WHAT YOU WILL DO
Go to the line that includes "melt-quenched amorphous arsenic-antimony-selenium" and retype it, then every line after it to the end of the data, adding nothing.

RECORDED INFORMATION
melt-quenched amorphous silver-antimony-phosphorus (3 at.% Ag, 22 at.% Sb and 75 at.% P) was studied in ML-r2SCAN+rVV10 (remark: a learned potential made the glass), where its E_form equals 0.14 eV/atom.
melt-quenched amorphous Zn₃₅.₇Zr₉.₅O₅₄.₈ was studied in ML-r2SCAN+rVV10 (remark: a learned potential made the glass), where its E_form equals -2.12 eV/atom.
melt-quenched amorphous arsenic-antimony-selenium (29 at.% As, 11 at.% Sb and 60 at.% Se) was studied in ML-r2SCAN+rVV10 (remark: a learned potential made the glass), where its E_form equals -0.07 eV/atom.
Within ML-r2SCAN+rVV10, amorphous B47Al30Si23 oxynitride with 14% N (remark: a learned potential made the glass) is found to have an E_form of -2.53 eV/atom.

SOLUTION TO THIS PROBLEM
melt-quenched amorphous arsenic-antimony-selenium (29 at.% As, 11 at.% Sb and 60 at.% Se) was studied in ML-r2SCAN+rVV10 (remark: a learned potential made the glass), where its E_form equals -0.07 eV/atom.
Within ML-r2SCAN+rVV10, amorphous B47Al30Si23 oxynitride with 14% N (remark: a learned potential made the glass) is found to have an E_form of -2.53 eV/atom.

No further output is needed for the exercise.